- WORK REQUEST: Look through the records below for the line with "wurtzite Al0.67Sc0.33N with". Return that line and each one after it up to and including the line with "wurtzite AlN doped with 25%", exactly.
─── MATERIAL FOR THIS TASK ───
DFT results

Crystal  System  Method  Remark  Result
tetragonal (P42/nmc) Hf0.5Zr0.5O2 with Al on 18.8% of the cation sites and compensating vacancies on 4.69% of the O sites  stress-free, one quasi-random Hf13Zr13Al6O61 cell  r2SCAN+rVV10  the tetragonal cell is distorted, and is tetragonal only on average  effective coordination number of aluminum 4.7; mean bond length around Al 1.848 angstrom; effective coordination number of hafnium 6.5; mean bond length around Hf 2.126 angstrom; effective coordination number of zirconium 6.4; mean bond length around Zr 2.133 angstrom
LaAlO3 perovskite  I4/mcm phase, (001) film, biaxial strain of -3%  r2SCAN+rVV10  not checked against measurements  Al effective coordination number 5.9; largest aluminum shift from the ideal position 0.00 angstrom; largest oxygen shift from the ideal position 0.21 angstrom
zinc blende AlN with Sc on 4.17% of the cation sites  stress-free, one quasi-random Al46Sc2N48 cell  r2SCAN+rVV10  -  effective coordination number of aluminum 4.0; mean bond length around Al 1.893 angstrom; effective coordination number of scandium 4.0; mean bond length around Sc 2.047 angstrom; effective coordination number of nitrogen 4.0; mean bond length around N 1.897 angstrom
orthorhombic antipolar HfO2 (space group No. 61, Pbca) containing aluminum on 6.25% of its cation sites and charge-balancing oxygen vacancies on 1.56% of its O sites  in-plane lattice fixed to the polar phase's (001) plane at -3% biaxial strain, most stable orientation of this phase, one Hf30Al2O63 special quasirandom structure  r2SCAN+rVV10  -  effective coordination number of aluminum 5.7; mean bond length around Al 1.957 angstrom; effective coordination number of hafnium 6.7; mean bond length around Hf 2.120 angstrom; effective coordination number of oxygen 3.4; mean bond length around O 2.107 angstrom
wurtzite AlN with Ca on 4.17% of the cation sites and O on 4.17% of the anion sites  stress-free, one quasi-random Al46Ca2N46O2 cell  r2SCAN+rVV10  -  effective coordination number of aluminum 4.0; mean bond length around Al 1.890 angstrom; effective coordination number of calcium 4.0; mean bond length around Ca 2.212 angstrom; effective coordination number of nitrogen 3.9; mean bond length around N 1.892 angstrom
AlN:Sb (16.7 cat%), layered hexagonal structure with the layers fixed flat  no applied stress, one SQS realization with cell contents Al40Sb8N48  r2SCAN+rVV10  -  effective coordination number of aluminum 4.4; mean bond length around Al 1.957 angstrom; effective coordination number of antimony 3.8; mean bond length around Sb 2.170 angstrom; effective coordination number of nitrogen 4.2; mean bond length around N 1.972 angstrom
wurtzite AlN with Sc on 16.7% of the cation sites, with the dopants confined to every second basal plane  stress-free, Al40Sc8N48 cell  r2SCAN+rVV10  -  effective coordination number of aluminum 4.0; mean bond length around Al 1.901 angstrom; effective coordination number of scandium 4.0; mean bond length around Sc 2.050 angstrom; effective coordination number of nitrogen 3.9; mean bond length around N 1.917 angstrom
zinc blende AlN with La on 4.17% of the cation sites  stress-free, one quasi-random Al46La2N48 cell  r2SCAN+rVV10  -  effective coordination number of aluminum 4.0; mean bond length around Al 1.898 angstrom; effective coordination number of lanthanum 4.0; mean bond length around La 2.286 angstrom; effective coordination number of nitrogen 3.9; mean bond length around N 1.900 angstrom
B3-type Al0.67Sc0.33N with Gd at 4.17% cation-site occupancy  no applied stress, one SQS realization with cell contents Al30Sc16Gd2N48  r2SCAN+rVV10  -  effective coordination number of aluminum 4.0; mean bond length around Al 1.916 angstrom; effective coordination number of scandium 4.0; mean bond length around Sc 2.077 angstrom; effective coordination number of gadolinium 4.0; mean bond length around Gd 2.224 angstrom
P42/nmc tetragonal Hf0.5Zr0.5O2, Al on 6.25% of cation sites, compensating O vacancies on 1.56% of O sites  in-plane lattice fixed to the polar phase's (111) plane at -3% biaxial strain, most stable orientation of this phase, one Hf15Zr15Al2O63 special quasirandom structure  r2SCAN+rVV10  the tetragonal cell is distorted, and is tetragonal only on average  effective coordination number of aluminum 4.2; mean bond length around Al 1.846 angstrom; effective coordination number of hafnium 6.2; mean bond length around Hf 2.115 angstrom; effective coordination number of zirconium 6.4; mean bond length around Zr 2.133 angstrom
rock salt AlN with Mg on 8.33% of the cation sites and Hf on 8.33% of the cation sites  stress-free, one quasi-random Al40Mg4Hf4N48 cell  r2SCAN+rVV10  -  effective coordination number of aluminum 5.9; mean bond length around Al 2.038 angstrom; effective coordination number of hafnium 5.9; mean bond length around Hf 2.128 angstrom; effective coordination number of magnesium 5.9; mean bond length around Mg 2.125 angstrom
zinc blende AlN co-doped with 4.17% Sr and 4.17% Sn on the cation sites  no applied stress, one SQS realization with cell contents Al44Sr2Sn2N48  r2SCAN+rVV10  -  effective coordination number of aluminum 4.0; mean bond length around Al 1.899 angstrom; effective coordination number of tin 4.0; mean bond length around Sn 2.053 angstrom; effective coordination number of strontium 4.0; mean bond length around Sr 2.320 angstrom
Al0.67Sc0.33N:In (12.5 cat%), layered hexagonal structure with the layers fixed flat  no applied stress, one SQS realization with cell contents Al26Sc16In6N48  r2SCAN+rVV10  -  effective coordination number of aluminum 4.4; mean bond length around Al 1.979 angstrom; effective coordination number of scandium 4.8; mean bond length around Sc 2.125 angstrom; effective coordination number of indium 4.9; mean bond length around In 2.184 angstrom
AlN:Lu (33.3 cat%), layered hexagonal structure with the layers fixed flat  epitaxially strained to the (0001) plane of the wurtzite phase at +2% biaxial strain, single Al32Lu16N48 SQS  r2SCAN+rVV10  -  effective coordination number of aluminum 3.7; mean bond length around Al 1.905 angstrom; effective coordination number of lutetium 4.5; mean bond length around Lu 2.159 angstrom; effective coordination number of nitrogen 3.6; mean bond length around N 1.961 angstrom
Pca2₁ ZrO2 with 18.8% Al on cation sites, compensated by vacancies on 4.69% of O sites  no applied stress, one SQS realization with cell contents Zr26Al6O61  r2SCAN+rVV10  the polar phase is strongly distorted  effective coordination number of aluminum 4.6; mean bond length around Al 1.855 angstrom; effective coordination number of zirconium 6.4; mean bond length around Zr 2.130 angstrom; effective coordination number of oxygen 3.0; mean bond length around O 2.065 angstrom
wurtzite Al0.67Sc0.33N containing 16.7 at.% gallium relative to total cations  (0001) film, -2% epitaxial strain, one Al24Sc16Ga8N48 SQS supercell  r2SCAN+rVV10  -  effective coordination number of aluminum 4.0; mean bond length around Al 1.891 angstrom; effective coordination number of scandium 4.0; mean bond length around Sc 2.058 angstrom; effective coordination number of gallium 4.0; mean bond length around Ga 1.949 angstrom
wurtzite AlN containing 33.3 at.% scandium relative to total cations  (0001) film, +2% epitaxial strain, one Al32Sc16N48 SQS supercell  r2SCAN+rVV10  -  effective coordination number of aluminum 4.0; mean bond length around Al 1.920 angstrom; effective coordination number of scandium 4.1; mean bond length around Sc 2.096 angstrom; effective coordination number of nitrogen 3.8; mean bond length around N 1.960 angstrom
magnesium and silicon co-doped AlN, hexagonal BN-like polymorph with planarity enforced, 16.7% and 16.7% of cation sites respectively  no applied stress, one SQS realization with cell contents Al32Mg8Si8N48  r2SCAN+rVV10  -  effective coordination number of aluminum 4.6; mean bond length around Al 1.943 angstrom; effective coordination number of magnesium 4.8; mean bond length around Mg 2.058 angstrom; effective coordination number of silicon 4.3; mean bond length around Si 1.826 angstrom
(Zn, Hf)-codoped w-AlN with Zn on 16.7% and Hf on 16.7% of cation sites  (0001) film, -2% epitaxial strain, one Al32Zn8Hf8N48 SQS supercell  r2SCAN+rVV10  -  effective coordination number of aluminum 3.9; mean bond length around Al 1.882 angstrom; effective coordination number of zinc 3.9; mean bond length around Zn 2.017 angstrom; effective coordination number of hafnium 3.9; mean bond length around Hf 2.027 angstrom
Al-doped rutile TiO2 with 2 Al replacing Ti and 2 interstitial Li per 8 formula units  lowest-energy configuration found, zero stress, space group C2  r2SCAN+rVV10  not checked against measurements  Al effective coordination number 5.5; largest aluminum shift from the ideal position 0.17 angstrom; largest oxygen shift from the ideal position 0.15 angstrom; mean bond distance around Li 1.911 angstrom; shortest Li–ligand distance 1.835 angstrom; Li effective coordination number 4.6
wurtzite AlN with Y on 33.3% of the cation sites  (0001) film at -1% biaxial strain, one quasi-random Al32Y16N48 cell  r2SCAN+rVV10  -  effective coordination number of aluminum 3.9; mean bond length around Al 1.915 angstrom; effective coordination number of yttrium 4.0; mean bond length around Y 2.220 angstrom; effective coordination number of nitrogen 3.4; mean bond length around N 1.959 angstrom
wurtzite AlN doped with La (16.7% of all cation sites), with the dopants restricted to alternating c-planes  unstrained Al40La8N48 supercell  r2SCAN+rVV10  -  effective coordination number of aluminum 3.9; mean bond length around Al 1.919 angstrom; effective coordination number of lanthanum 4.0; mean bond length around La 2.307 angstrom; effective coordination number of nitrogen 3.5; mean bond length around N 1.927 angstrom
antipolar Hf0.5Zr0.5O2 (orthorhombic, Pbca, No. 61) with cation-site occupancies of 12.5% Al and 6.25% Si and a compensating O-site vacancy fraction of 3.12%  no applied stress, one SQS realization with cell contents Hf13Zr13Al4Si2O62  r2SCAN+rVV10  -  effective coordination number of aluminum 5.1; mean bond length around Al 1.901 angstrom; effective coordination number of hafnium 6.7; mean bond length around Hf 2.128 angstrom; effective coordination number of zirconium 6.4; mean bond length around Zr 2.132 angstrom
(Ca, Ta)-codoped w-AlN with Ca on 4.17% and Ta on 2.08% of cation sites  no applied stress, one SQS realization with cell contents Al45Ca2TaN48  r2SCAN+rVV10  -  effective coordination number of aluminum 4.0; mean bond length around Al 1.894 angstrom; effective coordination number of calcium 4.0; mean bond length around Ca 2.221 angstrom; effective coordination number of tantalum 4.0; mean bond length around Ta 1.942 angstrom
wurtzite AlN with Mg on 16.7% of the cation sites and Ti on 16.7% of the cation sites  (0001) film at -2% biaxial strain, one quasi-random Al32Mg8Ti8N48 cell  r2SCAN+rVV10  -  effective coordination number of aluminum 3.9; mean bond length around Al 1.878 angstrom; effective coordination number of magnesium 3.9; mean bond length around Mg 2.027 angstrom; effective coordination number of titanium 3.9; mean bond length around Ti 1.906 angstrom
(Li, V)-codoped w-AlN with Li on 8.33% and V on 8.33% of cation sites  no applied stress, one SQS realization with cell contents Al40Li4V4N48  r2SCAN+rVV10  only r2SCAN+rVV10 found the lowest electronic state  effective coordination number of aluminum 3.8; mean bond length around Al 1.880 angstrom; effective coordination number of lithium 3.8; mean bond length around Li 2.027 angstrom; effective coordination number of vanadium 3.8; mean bond length around V 1.832 angstrom
zinc blende AlN with Mg on 25% of the cation sites and Hf on 25% of the cation sites  stress-free, one quasi-random Al24Mg12Hf12N48 cell  r2SCAN+rVV10  -  effective coordination number of aluminum 3.9; mean bond length around Al 1.910 angstrom; effective coordination number of hafnium 4.0; mean bond length around Hf 2.041 angstrom; effective coordination number of magnesium 3.9; mean bond length around Mg 2.077 angstrom
wurtzite Al0.67Sc0.33N with Gd on 2.08% of the cation sites  stress-free, one quasi-random Al31Sc16GdN48 cell  r2SCAN+rVV10  -  effective coordination number of aluminum 4.0; mean bond length around Al 1.910 angstrom; effective coordination number of scandium 4.0; mean bond length around Sc 2.076 angstrom; effective coordination number of gadolinium 3.9; mean bond length around Gd 2.220 angstrom
wurtzite AlN with B on 8.33% of the cation sites and Gd on 8.33% of the cation sites  stress-free, one quasi-random Al40B4Gd4N48 cell  r2SCAN+rVV10  -  effective coordination number of aluminum 4.0; mean bond length around Al 1.897 angstrom; effective coordination number of boron 3.4; mean bond length around B 1.597 angstrom; effective coordination number of gadolinium 4.0; mean bond length around Gd 2.205 angstrom
wurtzite AlN doped with 25% B on the cation sites, with the dopants aligned in continuous columns along the c axis  unstrained Al36B12N48 supercell  r2SCAN+rVV10  -  effective coordination number of aluminum 4.0; mean bond length around Al 1.872 angstrom; effective coordination number of boron 3.8; mean bond length around B 1.633 angstrom; effective coordination number of nitrogen 3.5; mean bond length around N 1.777 angstrom
layered hexagonal (held flat) Al0.83Sc0.17N with compensating vacancies on 4.17% of the cation sites and compensating vacancies on 4.17% of the N sites  no applied stress, one SQS realization with cell contents Al38Sc8N46  r2SCAN+rVV10  -  effective coordination number of aluminum 4.4; mean bond length around Al 1.946 angstrom; effective coordination number of scandium 4.6; mean bond length around Sc 2.083 angstrom; effective coordination number of nitrogen 4.4; mean bond length around N 1.964 angstrom
layered hexagonal (held flat) AlN with Gd on 33.3% of the cation sites  clamped to the wurtzite phase's (0001) plane at -1% biaxial strain, one quasi-random Al32Gd16N48 cell  r2SCAN+rVV10  -  effective coordination number of aluminum 3.4; mean bond length around Al 1.841 angstrom; effective coordination number of gadolinium 4.0; mean bond length around Gd 2.221 angstrom; effective coordination number of nitrogen 2.7; mean bond length around N 1.869 angstrom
───
- SOLUTION FOR THIS PROBLEM:
wurtzite Al0.67Sc0.33N with Gd on 2.08% of the cation sites  stress-free, one quasi-random Al31Sc16GdN48 cell  r2SCAN+rVV10  -  effective coordination number of aluminum 4.0; mean bond length around Al 1.910 angstrom; effective coordination number of scandium 4.0; mean bond length around Sc 2.076 angstrom; effective coordination number of gadolinium 3.9; mean bond length around Gd 2.220 angstrom
wurtzite AlN with B on 8.33% of the cation sites and Gd on 8.33% of the cation sites  stress-free, one quasi-random Al40B4Gd4N48 cell  r2SCAN+rVV10  -  effective coordination number of aluminum 4.0; mean bond length around Al 1.897 angstrom; effective coordination number of boron 3.4; mean bond length around B 1.597 angstrom; effective coordination number of gadolinium 4.0; mean bond length around Gd 2.205 angstrom
wurtzite AlN doped with 25% B on the cation sites, with the dopants aligned in continuous columns along the c axis  unstrained Al36B12N48 supercell  r2SCAN+rVV10  -  effective coordination number of aluminum 4.0; mean bond length around Al 1.872 angstrom; effective coordination number of boron 3.8; mean bond length around B 1.633 angstrom; effective coordination number of nitrogen 3.5; mean bond length around N 1.777 angstrom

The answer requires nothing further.